▶ WHAT YOU ARE ASKED TO DO
Copy the data exactly.

▶ DATASET SECTION

========================================

DFT results

| Formula | System | Functional | Remark | Arrhenius activation energy for molecular desorption (250 °C) [eV] | log10(ν_des / s⁻¹) for desorption of the intact molecule at 250 °C | log10(k_des/s⁻¹) for molecular desorption at 150 °C | log10(k_des/s⁻¹) for molecular desorption at 250 °C | log10(k_des/s⁻¹) for molecular desorption at 350 °C |
|---|---|---|---|---|---|---|---|---|
| amorphous SiO2 with 4.1 OH per nm² | HfCl4 adsorbed on a full inhibitor layer of butanoic acid (bound by nPrCOOH + OH* → C4H7O2* + H2O; 3.4 per nm²), 1.45 nm² cell | transition-state theory on r2SCAN+rVV10 | not checked against measurements; one patch of a glass that a learned potential made; the slab has a lower form; with estimated vibrations | 1.66 | 18.0 | -1.8 | 2.0 | 4.6 |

========================================

▶ TASK RESULT
DFT results

| Formula | System | Functional | Remark | Arrhenius activation energy for molecular desorption (250 °C) [eV] | log10(ν_des / s⁻¹) for desorption of the intact molecule at 250 °C | log10(k_des/s⁻¹) for molecular desorption at 150 °C | log10(k_des/s⁻¹) for molecular desorption at 250 °C | log10(k_des/s⁻¹) for molecular desorption at 350 °C |
|---|---|---|---|---|---|---|---|---|
| amorphous SiO2 with 4.1 OH per nm² | HfCl4 adsorbed on a full inhibitor layer of butanoic acid (bound by nPrCOOH + OH* → C4H7O2* + H2O; 3.4 per nm²), 1.45 nm² cell | transition-state theory on r2SCAN+rVV10 | not checked against measurements; one patch of a glass that a learned potential made; the slab has a lower form; with estimated vibrations | 1.66 | 18.0 | -1.8 | 2.0 | 4.6 |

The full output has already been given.